> [TO DO]
Every line from the line containing "Surrogate-model predictions" through the final line of the data is to be printed exactly; no other line is to appear.

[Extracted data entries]
↓↓↓
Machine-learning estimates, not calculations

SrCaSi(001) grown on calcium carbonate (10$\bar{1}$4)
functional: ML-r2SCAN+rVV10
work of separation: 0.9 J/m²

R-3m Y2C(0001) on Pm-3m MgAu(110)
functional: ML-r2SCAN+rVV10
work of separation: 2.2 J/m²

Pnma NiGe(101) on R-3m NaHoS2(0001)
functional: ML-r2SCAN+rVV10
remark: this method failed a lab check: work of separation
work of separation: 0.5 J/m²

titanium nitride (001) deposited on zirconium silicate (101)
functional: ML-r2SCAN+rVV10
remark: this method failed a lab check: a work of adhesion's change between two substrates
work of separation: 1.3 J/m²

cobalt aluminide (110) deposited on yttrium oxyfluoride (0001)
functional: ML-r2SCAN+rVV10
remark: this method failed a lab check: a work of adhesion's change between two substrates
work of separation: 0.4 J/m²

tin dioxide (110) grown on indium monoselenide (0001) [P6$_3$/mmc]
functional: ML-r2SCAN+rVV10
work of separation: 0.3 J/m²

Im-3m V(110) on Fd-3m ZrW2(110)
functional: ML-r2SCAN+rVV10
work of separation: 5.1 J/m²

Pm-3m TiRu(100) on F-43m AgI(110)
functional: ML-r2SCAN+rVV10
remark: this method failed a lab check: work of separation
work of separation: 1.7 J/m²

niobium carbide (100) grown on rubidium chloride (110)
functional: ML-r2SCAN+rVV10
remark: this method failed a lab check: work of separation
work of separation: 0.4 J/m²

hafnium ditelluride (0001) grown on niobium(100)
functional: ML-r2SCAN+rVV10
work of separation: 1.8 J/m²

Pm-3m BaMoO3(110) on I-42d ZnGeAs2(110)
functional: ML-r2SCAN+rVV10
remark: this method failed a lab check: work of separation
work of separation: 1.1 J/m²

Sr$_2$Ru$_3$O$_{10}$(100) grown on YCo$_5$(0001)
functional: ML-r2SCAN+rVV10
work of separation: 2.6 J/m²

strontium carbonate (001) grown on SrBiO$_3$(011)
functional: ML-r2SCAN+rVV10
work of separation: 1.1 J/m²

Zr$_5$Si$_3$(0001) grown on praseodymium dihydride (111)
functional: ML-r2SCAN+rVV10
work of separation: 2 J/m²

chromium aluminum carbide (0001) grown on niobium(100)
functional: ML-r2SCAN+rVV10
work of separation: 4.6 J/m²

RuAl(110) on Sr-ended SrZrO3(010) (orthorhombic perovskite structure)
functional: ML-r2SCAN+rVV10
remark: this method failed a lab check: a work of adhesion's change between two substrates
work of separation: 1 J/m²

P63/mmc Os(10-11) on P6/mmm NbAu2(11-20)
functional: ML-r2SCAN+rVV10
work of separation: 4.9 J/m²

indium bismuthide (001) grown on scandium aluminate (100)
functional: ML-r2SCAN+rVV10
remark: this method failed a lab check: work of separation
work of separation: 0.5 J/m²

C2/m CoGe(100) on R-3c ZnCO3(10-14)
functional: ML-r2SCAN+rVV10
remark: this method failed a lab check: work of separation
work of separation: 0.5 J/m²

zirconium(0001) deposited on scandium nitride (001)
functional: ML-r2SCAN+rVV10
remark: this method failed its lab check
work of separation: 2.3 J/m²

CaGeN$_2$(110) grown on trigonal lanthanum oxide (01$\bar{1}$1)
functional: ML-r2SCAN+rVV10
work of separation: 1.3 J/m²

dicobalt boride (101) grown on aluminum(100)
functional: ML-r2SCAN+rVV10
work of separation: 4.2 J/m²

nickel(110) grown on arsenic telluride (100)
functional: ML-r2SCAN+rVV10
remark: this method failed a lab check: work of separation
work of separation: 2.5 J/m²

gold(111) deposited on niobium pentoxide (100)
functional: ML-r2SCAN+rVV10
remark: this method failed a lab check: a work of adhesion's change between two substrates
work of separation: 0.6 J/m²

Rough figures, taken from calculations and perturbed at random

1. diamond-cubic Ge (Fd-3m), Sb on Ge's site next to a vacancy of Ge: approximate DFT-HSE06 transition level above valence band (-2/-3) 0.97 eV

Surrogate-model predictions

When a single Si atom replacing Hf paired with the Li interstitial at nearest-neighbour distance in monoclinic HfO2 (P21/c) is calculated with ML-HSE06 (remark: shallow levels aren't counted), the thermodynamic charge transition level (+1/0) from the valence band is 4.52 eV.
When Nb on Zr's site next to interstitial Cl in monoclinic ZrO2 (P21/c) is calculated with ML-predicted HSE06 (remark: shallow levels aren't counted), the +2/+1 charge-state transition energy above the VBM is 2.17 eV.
↑↑↑
> [RESPONSE BOX]
Surrogate-model predictions

When a single Si atom replacing Hf paired with the Li interstitial at nearest-neighbour distance in monoclinic HfO2 (P21/c) is calculated with ML-HSE06 (remark: shallow levels aren't counted), the thermodynamic charge transition level (+1/0) from the valence band is 4.52 eV.
When Nb on Zr's site next to interstitial Cl in monoclinic ZrO2 (P21/c) is calculated with ML-predicted HSE06 (remark: shallow levels aren't counted), the +2/+1 charge-state transition energy above the VBM is 2.17 eV.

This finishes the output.